WHAT YOU ARE ASKED TO DO: Everything from the line containing "Mn2Br3Cl [#6] |" down to the last line of the entries below must be transcribed exactly, and nothing else.

DATASET RECORDS:
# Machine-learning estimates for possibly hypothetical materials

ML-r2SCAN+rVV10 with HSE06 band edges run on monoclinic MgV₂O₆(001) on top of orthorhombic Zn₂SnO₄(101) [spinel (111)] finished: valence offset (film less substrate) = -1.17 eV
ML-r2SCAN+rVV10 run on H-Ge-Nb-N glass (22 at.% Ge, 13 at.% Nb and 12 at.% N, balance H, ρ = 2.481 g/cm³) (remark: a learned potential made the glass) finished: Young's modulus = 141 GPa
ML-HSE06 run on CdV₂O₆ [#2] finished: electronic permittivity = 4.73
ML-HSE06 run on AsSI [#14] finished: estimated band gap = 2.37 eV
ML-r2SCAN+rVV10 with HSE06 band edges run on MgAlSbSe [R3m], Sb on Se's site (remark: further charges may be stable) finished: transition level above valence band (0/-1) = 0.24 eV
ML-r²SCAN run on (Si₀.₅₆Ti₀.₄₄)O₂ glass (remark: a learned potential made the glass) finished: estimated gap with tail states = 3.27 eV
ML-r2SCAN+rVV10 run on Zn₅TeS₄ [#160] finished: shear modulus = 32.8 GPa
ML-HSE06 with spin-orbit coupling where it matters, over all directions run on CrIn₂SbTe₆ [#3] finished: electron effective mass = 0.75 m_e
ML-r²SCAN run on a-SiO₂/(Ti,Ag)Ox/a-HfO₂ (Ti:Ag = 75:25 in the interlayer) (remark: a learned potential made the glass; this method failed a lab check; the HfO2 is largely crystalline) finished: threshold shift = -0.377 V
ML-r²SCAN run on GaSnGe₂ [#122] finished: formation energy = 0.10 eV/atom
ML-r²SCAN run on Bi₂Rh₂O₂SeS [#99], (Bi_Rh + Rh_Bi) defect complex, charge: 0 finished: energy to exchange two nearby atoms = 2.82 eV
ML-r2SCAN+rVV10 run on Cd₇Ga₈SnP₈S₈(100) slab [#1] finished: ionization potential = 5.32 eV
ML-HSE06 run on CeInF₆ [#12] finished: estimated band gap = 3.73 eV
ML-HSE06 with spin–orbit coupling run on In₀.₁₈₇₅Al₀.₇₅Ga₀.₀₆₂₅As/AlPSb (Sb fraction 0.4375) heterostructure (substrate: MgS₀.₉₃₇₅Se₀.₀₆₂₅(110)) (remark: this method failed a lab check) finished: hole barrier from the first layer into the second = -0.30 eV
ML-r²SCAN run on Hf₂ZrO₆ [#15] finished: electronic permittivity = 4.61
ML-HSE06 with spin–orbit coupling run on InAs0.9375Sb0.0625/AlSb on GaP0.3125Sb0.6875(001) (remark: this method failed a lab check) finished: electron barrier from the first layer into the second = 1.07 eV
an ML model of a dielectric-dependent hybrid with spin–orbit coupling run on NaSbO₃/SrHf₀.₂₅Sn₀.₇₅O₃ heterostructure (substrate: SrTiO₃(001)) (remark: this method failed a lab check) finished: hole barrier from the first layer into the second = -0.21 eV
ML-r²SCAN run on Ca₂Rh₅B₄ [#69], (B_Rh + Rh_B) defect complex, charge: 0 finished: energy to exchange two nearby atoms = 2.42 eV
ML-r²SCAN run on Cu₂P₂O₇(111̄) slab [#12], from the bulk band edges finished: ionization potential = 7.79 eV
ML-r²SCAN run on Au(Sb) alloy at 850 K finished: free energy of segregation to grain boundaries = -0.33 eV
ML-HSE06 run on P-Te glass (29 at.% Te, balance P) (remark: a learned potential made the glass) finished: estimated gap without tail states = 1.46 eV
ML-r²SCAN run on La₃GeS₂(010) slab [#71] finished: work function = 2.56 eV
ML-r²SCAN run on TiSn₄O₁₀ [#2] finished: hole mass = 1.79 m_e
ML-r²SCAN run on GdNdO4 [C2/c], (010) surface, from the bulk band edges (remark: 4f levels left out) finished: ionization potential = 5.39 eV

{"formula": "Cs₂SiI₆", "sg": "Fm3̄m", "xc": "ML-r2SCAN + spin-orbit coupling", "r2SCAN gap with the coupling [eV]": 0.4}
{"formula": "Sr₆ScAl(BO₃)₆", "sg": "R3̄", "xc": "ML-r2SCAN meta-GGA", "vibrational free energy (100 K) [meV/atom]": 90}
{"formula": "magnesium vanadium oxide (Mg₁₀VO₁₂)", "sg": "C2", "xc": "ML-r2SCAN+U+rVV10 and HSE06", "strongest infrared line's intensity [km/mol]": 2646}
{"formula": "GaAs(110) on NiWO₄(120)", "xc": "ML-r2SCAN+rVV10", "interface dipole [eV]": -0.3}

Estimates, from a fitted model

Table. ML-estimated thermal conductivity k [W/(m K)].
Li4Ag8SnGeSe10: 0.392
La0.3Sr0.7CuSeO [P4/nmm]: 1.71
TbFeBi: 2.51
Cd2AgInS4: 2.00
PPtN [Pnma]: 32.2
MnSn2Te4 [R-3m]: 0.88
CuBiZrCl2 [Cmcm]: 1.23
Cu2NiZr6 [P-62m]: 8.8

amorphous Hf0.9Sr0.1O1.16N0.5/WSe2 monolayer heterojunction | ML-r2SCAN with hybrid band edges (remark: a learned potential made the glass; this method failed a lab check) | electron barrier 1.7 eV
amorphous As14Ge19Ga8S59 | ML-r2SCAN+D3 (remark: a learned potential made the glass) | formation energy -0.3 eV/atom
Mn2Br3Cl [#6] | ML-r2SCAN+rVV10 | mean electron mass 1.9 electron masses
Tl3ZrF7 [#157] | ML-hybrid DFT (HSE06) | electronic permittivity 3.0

EXERCISE RESULT:
Mn2Br3Cl [#6] | ML-r2SCAN+rVV10 | mean electron mass 1.9 electron masses
Tl3ZrF7 [#157] | ML-hybrid DFT (HSE06) | electronic permittivity 3.0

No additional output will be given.